▶ Problem: Say how many lines in the listing contain the string "does", giving the number alone.

▶ Exercise materials:
formula; symmetry; system; functional; remark; result
SrGeP2O8; C2/m; -; HSE06; -; "computed widest gap near the Fermi level 6.450 eV; computed gap between filled and empty levels 6.450 eV"
(110) Fe5PtPdNi3 surface; P4mm; 5.5 Å thick; PBEsol; -; "density of states within about 0.2 eV of the Fermi level 0.946 states/eV per atom; largest spin moment on one atom 3.191 μB"
(110) W3GeSi5 surface; I4mm; 9.1 Å thick; HSE06; doubtful: it includes the strain energy of another functional's geometry; surface energy 2.48 J/m2
(100) Ca2Pd2Cu surface; Immm; 8.5 Å thick; WC; -; computed band gap 0.00 eV
(110) Fe5Co3PdNi surface; P4mm; 7.6 Å thick; PBEsol; doubtful; "density of states within about 0.2 eV of the Fermi level 0.856 states/eV per atom; spin polarisation near the Fermi level -56.24 %"
Pt5Ni; Pm; -; PBEsol; -; "density of states within about 0.4 eV of the Fermi level 1.607 states/eV per atom; spin polarisation near the Fermi level -22.08 %; shear modulus (Hill average) 64.10 GPa; Young's modulus (Hill average) 178.1 GPa; largest spin moment on one atom 0.847 μB; Poisson's ratio (Hill average) 0.389"
FrAg3S2; P-3m1; neutral native Ag interstitial, 36-atom host supercell, chemical potentials taken from the elemental phases; HSE06; doubtful: it includes the strain energy of another functional's geometry; defect formation energy 1.58 eV
K2NiF4-type Ba2ZrO4; -; W at the Zr position, 1/5 substitution; MS0; doubtful: differences from other cells or methods may come from unequal k-meshes, smearings or other settings; largest spin moment on one atom 1.283 μB
(110) MgY2Sc surface; P4mm; 12.4 Å thick; PET-OMat-S (machine-learned potential); -; surface energy 0.85 J/m2
La2Cu6P3; P-62m; -; r²SCAN+SOC; doubtful: it includes the strain energy of another functional's geometry; energy of formation -0.66 eV/atom
Cd2Hg2ZnSe5; Cm; -; MACE-MPA-0 (machine-learned potential); -; volume 29.1 Å³/atom
HfZrTi2As2; I4mm; neutral antisite Ti on the Zr sublattice, 30-atom simulation cell; PBEsol; -; density of states within about 0.4 eV of the Fermi level 0.593 states/eV per atom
First-principles data

Q: What does MACE-MPA-0 (machine-learned potential) give for tetragonal CoRh₈(110) (space group I4/mmm, No. 139) (11.3 Å film) (remark: not the ground state)?
A: The γ_surf is 2.30 J/m².

Q: What does DFT-LDA give for tetragonal MoV₂(110) (space group I4/mmm, No. 139) (8.5 Å film) (remark: doubtful: it includes the strain energy of another functional's geometry)?
A: The γ_surf is 2.98 J/m².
According to r²SCAN+rVV10, Ba$_2$K$_5$Te$_3$ in R3m has a ρ$_{calc}$ of 2.50 g/cm3, an E$_{compound}$ − E$_{competing}$ phases of 98 meV/atom, a cohesive energy of 2.77 eV atom⁻¹ and a Fermi-level density of states of 0.30 per eV per atom.
At the r2SCAN level, Fe$_2$H$_6$Ir in R-3m shows a ρ$_{calc}$ of 6.39 g/cm3, a cohesive energy of 3.25 eV atom⁻¹ and a Fermi-level density of states of 0.216 per eV per atom.
At the r2SCAN level, IrO$_6$RbTa in Imm2 shows a ρ$_{calc}$ of 6.73 g/cm3, an E$_{compound}$ − E$_{competing}$ phases of 21 meV/atom and a cohesive energy of 5.55 eV atom⁻¹.
According to r²SCAN+U, Ag$_2$As$_2$FeMn$_3$Ni$_3$O$_{24}$P$_4$Pt in C2 has a ρ$_{calc}$ of 5.22 g/cm3 and an E$_{compound}$ − E$_{competing}$ phases of 36 meV/atom.
At the r²SCAN+U level, MoO$_4$Pb$_2$ in P2$_1$/c shows a ρ$_{calc}$ of 7.90 g/cm3 and an E$_{compound}$ − E$_{competing}$ phases of 2 meV/atom.
According to PBEsol, N$_2$PrZn$_2$ in P-3m1 has a ρ$_{calc}$ of 7.58 g/cm3, an E$_{compound}$ − E$_{competing}$ phases of 167 meV/atom and a Fermi-level density of states of 0.28 per eV per atom.
According to r2SCAN, N$_2$OSi$_2$ in Cmc2$_1$ has a ρ$_{calc}$ of 2.81 g/cm3 and an E$_{compound}$ − E$_{competing}$ phases of -31 meV/atom. When N2OSi2 (Cmc21) is measured, the density is 2.81 g/cm³ (orthorhombic, theoretical (full) density).
According to r2SCAN, In$_3$LiRbScTe$_6$ in R3m has a ρ$_{calc}$ of 5.63 g/cm3, an E$_{compound}$ − E$_{competing}$ phases of 78 meV/atom, a cohesive energy of 3.11 eV atom⁻¹ and a Fermi-level density of states of 0.14 per eV per atom.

Calculations on InGaB2N4 (Pm) with PBEsol yield a directionally averaged hole effective mass (harmonic mean) of 0.445 m₀.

Simulation summary

r²SCAN predicts that BaMgIrO6 (P312) has a B/G of 2.57, a speed of sound (longitudinal) of 4.45 km/s, a transverse acoustic velocity of 2.25 km/s, an average acoustic velocity of 2.53 km/s, a Debye temperature TD of 305 K and a minimum lattice thermal conductivity κ_min of 0.82 W/(m·K).
r²SCAN gives La3Ir2Ga4 (C2/m, no. 12) (remark: metallic, and in good metals electrons carry most of the heat) a B/G of 2.77, a speed of sound (longitudinal) of 3.61 km/s, a transverse acoustic velocity of 1.78 km/s, an average acoustic velocity of 2.00 km/s, a Debye temperature TD of 211 K and a minimum lattice thermal conductivity κ_min of 0.50 W/(m·K).
r²SCAN+rVV10 gives CaAl2Si2-type BaCd2As2 (P-3m1, no. 164) a B/G of 1.74, a speed of sound (longitudinal) of 3.87 km/s, a transverse acoustic velocity of 2.20 km/s, an average acoustic velocity of 2.45 km/s, a Debye temperature TD of 242 K and a minimum lattice thermal conductivity κ_min of 0.51 W/(m·K).
r²SCAN+rVV10 gives CuMg2GeSe4 (I-42m) (remark: metallic, and in good metals electrons carry most of the heat) a B/G of 7.44, a speed of sound (longitudinal) of 3.89 km/s, a transverse acoustic velocity of 1.31 km/s, an average acoustic velocity of 1.49 km/s, a Debye temperature TD of 152 K and a minimum lattice thermal conductivity κ_min of 0.43 W/(m·K).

Within PET-OMAD-S (machine-learned potential), YSc2AlN4 (P1, no. 1) (P1-ordered, unlike-pair fraction 50%) is found to have an energy per atom referenced to the Cm-ordered phase with 54% unlike pairs of 13.18 meV/atom.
Within r2SCAN+rVV10, the reaction GeH4(g) + Cl* → H* + GeH3Cl(g) (exchange with a surface group; the two bonds swap partners) at a surface Ge atom on Ge(110):Cl (1.36 nm² cell) (remark: includes the strain of a crowded layer) is found to have a r(H-Ge), bond formed, in the product geometry of 1.52 angstrom.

{"formula": "Al3AsSb2", "sg": "I-4m2", "case": "-2.4% biaxial strain in the (001) plane", "xc": "r2SCAN", "energy relative to the unstrained cell [meV/atom]": 9.966, "mean in-plane stress, positive in tension [GPa]": -2.513}
{"formula": "Br₆CaLaNa", "sg": "P3", "case": "-2.25% biaxial strain parallel to (112̄0)", "xc": "r2SCAN", "energy relative to the unstrained cell [meV/atom]": 4.577, "mean in-plane stress, positive in tension [GPa]": -1.142}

▶ Answer area: 2